Exercise brief: Each line of the data below from the one holding "Task: estimate the ML-HSE06 hybrid DFT result for RhSeO₄" to the one holding "for amorphous Ga19Se58Te23", inclusive, is to be reproduced exactly; no other line belongs in the answer.

(Dataset entries)
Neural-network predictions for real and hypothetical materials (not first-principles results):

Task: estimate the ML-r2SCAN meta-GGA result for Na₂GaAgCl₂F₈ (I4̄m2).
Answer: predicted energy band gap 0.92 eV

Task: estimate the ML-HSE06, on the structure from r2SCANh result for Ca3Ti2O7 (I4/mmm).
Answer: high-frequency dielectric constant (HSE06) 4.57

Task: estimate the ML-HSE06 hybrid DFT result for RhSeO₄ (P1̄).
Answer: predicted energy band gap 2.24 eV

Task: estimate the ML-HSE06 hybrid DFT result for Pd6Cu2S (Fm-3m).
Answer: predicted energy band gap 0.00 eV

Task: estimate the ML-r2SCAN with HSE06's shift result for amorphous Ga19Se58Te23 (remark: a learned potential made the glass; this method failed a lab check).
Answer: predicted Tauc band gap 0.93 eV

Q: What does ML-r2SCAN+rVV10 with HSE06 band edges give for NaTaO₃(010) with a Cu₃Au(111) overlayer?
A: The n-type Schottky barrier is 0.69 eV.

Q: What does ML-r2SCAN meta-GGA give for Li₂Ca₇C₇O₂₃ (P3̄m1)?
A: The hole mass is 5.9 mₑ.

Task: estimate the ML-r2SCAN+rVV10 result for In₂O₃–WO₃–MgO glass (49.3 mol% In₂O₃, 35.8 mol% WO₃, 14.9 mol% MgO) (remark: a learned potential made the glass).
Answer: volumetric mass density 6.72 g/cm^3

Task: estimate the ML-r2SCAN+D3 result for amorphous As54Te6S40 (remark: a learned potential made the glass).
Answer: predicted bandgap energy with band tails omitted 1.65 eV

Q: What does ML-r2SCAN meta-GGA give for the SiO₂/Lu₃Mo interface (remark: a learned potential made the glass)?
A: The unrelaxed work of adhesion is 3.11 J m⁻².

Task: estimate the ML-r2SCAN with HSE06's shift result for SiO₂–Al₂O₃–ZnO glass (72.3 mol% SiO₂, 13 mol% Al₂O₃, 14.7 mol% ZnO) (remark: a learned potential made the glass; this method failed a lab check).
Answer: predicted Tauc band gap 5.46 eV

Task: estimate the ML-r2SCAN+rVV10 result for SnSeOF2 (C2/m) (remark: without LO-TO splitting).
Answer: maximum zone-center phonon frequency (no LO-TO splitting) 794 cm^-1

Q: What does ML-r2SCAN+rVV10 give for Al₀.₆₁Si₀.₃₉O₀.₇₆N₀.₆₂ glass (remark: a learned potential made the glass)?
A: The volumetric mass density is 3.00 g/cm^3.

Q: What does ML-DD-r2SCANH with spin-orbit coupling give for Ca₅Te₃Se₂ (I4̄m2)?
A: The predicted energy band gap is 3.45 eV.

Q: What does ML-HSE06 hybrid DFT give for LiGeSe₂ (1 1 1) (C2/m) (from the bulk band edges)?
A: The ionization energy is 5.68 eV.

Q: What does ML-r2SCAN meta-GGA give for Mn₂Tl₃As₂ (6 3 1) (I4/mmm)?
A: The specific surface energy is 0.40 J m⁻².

Completed task:
Task: estimate the ML-HSE06 hybrid DFT result for RhSeO₄ (P1̄).
Answer: predicted energy band gap 2.24 eV

Task: estimate the ML-HSE06 hybrid DFT result for Pd6Cu2S (Fm-3m).
Answer: predicted energy band gap 0.00 eV

Task: estimate the ML-r2SCAN with HSE06's shift result for amorphous Ga19Se58Te23 (remark: a learned potential made the glass; this method failed a lab check).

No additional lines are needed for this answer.